- What is required: Take the line with "-0.008 | 0.009 |" and the rest of the lines after it, to the end of the entries, and restate them exactly.

- Given data:
>>>

For the mode that adds most, at 56 cm⁻¹ (A), |p|² is 0.02425 e²/amu, ω² is 0.01169 eV/Å²/amu and V is 380.56 Å³. So it adds 4π × 14.400 × 0.02425/(380.56 × 0.01169) = 0.986 to the trace, or 0.329 to the mean. All the real modes that carry a dipole follow.

| cm⁻¹ | Symmetry | Dipole p (e/√amu) | Δε xx | yy | zz | yz | xz | xy | Mean |
| --- | --- | --- | --- | --- | --- | --- | --- | --- | --- |
| 51.7 | A | -0.0180 -0.0336 0.0464 | 0.016 | 0.055 | 0.104 | -0.075 | -0.040 | 0.029 | 0.058 |
| 56.4 | A | -0.0947 0.0327 -0.1192 | 0.365 | 0.043 | 0.578 | -0.158 | 0.459 | -0.126 | 0.329 |
| 69.1 | A | 0.0318 0.0437 -0.1291 | 0.027 | 0.052 | 0.450 | -0.152 | -0.111 | 0.038 | 0.176 |
| 77.5 | A | -0.1225 0.0036 -0.1404 | 0.323 | 0.000 | 0.424 | -0.011 | 0.370 | -0.009 | 0.249 |
| 82.7 | A | 0.1355 0.0909 -0.0801 | 0.347 | 0.156 | 0.121 | -0.138 | -0.205 | 0.233 | 0.208 |
| 89.5 | A | -0.0330 0.0876 0.0742 | 0.018 | 0.124 | 0.089 | 0.105 | -0.040 | -0.047 | 0.077 |
| 100.2 | A | -0.0914 0.0862 0.0458 | 0.108 | 0.096 | 0.027 | 0.051 | -0.054 | -0.102 | 0.077 |
| 101.9 | A | -0.0869 0.0203 0.0904 | 0.094 | 0.005 | 0.102 | 0.023 | -0.098 | -0.022 | 0.067 |
| 126.0 | A | -0.0263 0.1091 0.0861 | 0.006 | 0.097 | 0.060 | 0.076 | -0.018 | -0.023 | 0.054 |
| 133.5 | A | 0.0673 -0.0583 -0.0111 | 0.033 | 0.025 | 0.001 | 0.005 | -0.005 | -0.028 | 0.019 |
| 134.7 | A | -0.0212 0.0154 -0.0511 | 0.003 | 0.002 | 0.019 | -0.006 | 0.008 | -0.002 | 0.008 |
| 139.2 | A | 0.0133 -0.0561 0.0238 | 0.001 | 0.021 | 0.004 | -0.009 | 0.002 | -0.005 | 0.009 |
| 151.7 | A | -0.0554 -0.1896 0.0641 | 0.017 | 0.202 | 0.023 | -0.068 | -0.020 | 0.059 | 0.081 |
| 158.8 | A | -0.0248 -0.0024 0.0437 | 0.003 | 0.000 | 0.010 | -0.001 | -0.006 | 0.000 | 0.004 |
| 172.6 | A | 0.0844 -0.0220 0.0275 | 0.031 | 0.002 | 0.003 | -0.003 | 0.010 | -0.008 | 0.012 |
| 183.1 | A | 0.0345 0.0749 0.0290 | 0.005 | 0.022 | 0.003 | 0.008 | 0.004 | 0.010 | 0.010 |
| 188.1 | A | -0.1035 -0.0075 0.0046 | 0.039 | 0.000 | 0.000 | 0.000 | -0.002 | 0.003 | 0.013 |
| 193.6 | A | 0.2299 0.0754 -0.0327 | 0.182 | 0.020 | 0.004 | -0.009 | -0.026 | 0.060 | 0.069 |
| 196.5 | A | 0.0796 0.0102 -0.0753 | 0.021 | 0.000 | 0.019 | -0.003 | -0.020 | 0.003 | 0.014 |
| 213.6 | A | 0.0196 0.0634 0.0008 | 0.001 | 0.011 | 0.000 | 0.000 | 0.000 | 0.004 | 0.004 |
| 221.1 | A | 0.1196 -0.0481 0.0848 | 0.038 | 0.006 | 0.019 | -0.011 | 0.027 | -0.015 | 0.021 |
| 235.0 | A | -0.0094 0.0360 0.0441 | 0.000 | 0.003 | 0.005 | 0.004 | -0.001 | -0.001 | 0.003 |
| 239.1 | A | -0.0623 0.0317 -0.0240 | 0.009 | 0.002 | 0.001 | -0.002 | 0.003 | -0.004 | 0.004 |
| 246.2 | A | 0.0493 -0.1302 -0.1990 | 0.005 | 0.036 | 0.084 | 0.055 | -0.021 | -0.014 | 0.042 |
| 267.1 | A | -0.1881 0.1871 0.0150 | 0.064 | 0.063 | 0.000 | 0.005 | -0.005 | -0.064 | 0.043 |
| 279.3 | A | -0.0459 -0.4245 0.0770 | 0.003 | 0.299 | 0.010 | -0.054 | -0.006 | 0.032 | 0.104 |
| 286.2 | A | -0.0464 0.1345 -0.1516 | 0.003 | 0.029 | 0.036 | -0.032 | 0.011 | -0.010 | 0.023 |
| 301.5 | A | -0.0137 0.2430 -0.1716 | 0.000 | 0.084 | 0.042 | -0.059 | 0.003 | -0.005 | 0.042 |
| 311.1 | A | -0.2093 0.0069 0.1141 | 0.059 | 0.000 | 0.017 | 0.001 | -0.032 | -0.002 | 0.025 |
| 320.4 | A | 0.0265 -0.1530 0.0045 | 0.001 | 0.029 | 0.000 | -0.001 | 0.000 | -0.005 | 0.010 |
| 330.7 | A | 0.1793 -0.0326 0.0973 | 0.038 | 0.001 | 0.011 | -0.004 | 0.021 | -0.007 | 0.017 |
| 348.0 | A | -0.0717 0.0543 0.0175 | 0.005 | 0.003 | 0.000 | 0.001 | -0.001 | -0.004 | 0.003 |
| 349.3 | A | -0.0051 -0.0081 0.0225 | 0.000 | 0.000 | 0.001 | 0.000 | 0.000 | 0.000 | 0.000 |
| 354.3 | A | -0.0720 -0.0149 -0.0756 | 0.005 | 0.000 | 0.006 | 0.001 | 0.006 | 0.001 | 0.004 |
| 376.9 | A | -0.2570 0.1455 0.1304 | 0.060 | 0.019 | 0.015 | 0.017 | -0.031 | -0.034 | 0.032 |
| 393.3 | A | 0.2027 0.2587 0.2117 | 0.034 | 0.056 | 0.037 | 0.046 | 0.036 | 0.044 | 0.043 |
| 407.1 | A | 0.1085 -0.1629 -0.1630 | 0.009 | 0.021 | 0.021 | 0.021 | -0.014 | -0.014 | 0.017 |
| 420.6 | A | 0.1896 0.0177 -0.2097 | 0.026 | 0.000 | 0.032 | -0.003 | -0.029 | 0.002 | 0.020 |
| 425.3 | A | 0.0796 0.0588 0.0691 | 0.005 | 0.002 | 0.003 | 0.003 | 0.004 | 0.003 | 0.003 |
| 429.1 | A | 0.0052 -0.0085 0.1319 | 0.000 | 0.000 | 0.012 | -0.001 | 0.000 | 0.000 | 0.004 |
| 457.9 | A | 0.1553 0.1592 0.2919 | 0.015 | 0.016 | 0.053 | 0.029 | 0.028 | 0.015 | 0.028 |
| 465.6 | A | -0.0904 -0.0425 -0.1806 | 0.005 | 0.001 | 0.019 | 0.005 | 0.010 | 0.002 | 0.008 |
| 480.0 | A | -0.0426 0.0478 -0.0462 | 0.001 | 0.001 | 0.001 | -0.001 | 0.001 | -0.001 | 0.001 |
| 497.0 | A | -0.0407 -0.1395 0.0128 | 0.001 | 0.010 | 0.000 | -0.001 | 0.000 | 0.003 | 0.004 |
| 505.6 | A | -0.0392 -0.1031 0.3232 | 0.001 | 0.005 | 0.053 | -0.017 | -0.006 | 0.002 | 0.020 |
| 523.2 | A | -0.0068 -0.3473 -0.0402 | 0.000 | 0.057 | 0.001 | 0.007 | 0.000 | 0.001 | 0.019 |
| 527.8 | A | -0.0631 -0.0278 -0.0575 | 0.002 | 0.000 | 0.002 | 0.001 | 0.002 | 0.001 | 0.001 |
| 550.3 | A | -0.1109 0.1737 0.0869 | 0.005 | 0.013 | 0.003 | 0.006 | -0.004 | -0.008 | 0.007 |
| 564.0 | A | -0.1455 0.1414 -0.1506 | 0.009 | 0.008 | 0.009 | -0.009 | 0.009 | -0.008 | 0.009 |
| 574.2 | A | 0.1793 -0.1994 0.0023 | 0.013 | 0.016 | 0.000 | 0.000 | 0.000 | -0.014 | 0.009 |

<<<

- Finished task:
| 564.0 | A | -0.1455 0.1414 -0.1506 | 0.009 | 0.008 | 0.009 | -0.009 | 0.009 | -0.008 | 0.009 |
| 574.2 | A | 0.1793 -0.1994 0.0023 | 0.013 | 0.016 | 0.000 | 0.000 | 0.000 | -0.014 | 0.009 |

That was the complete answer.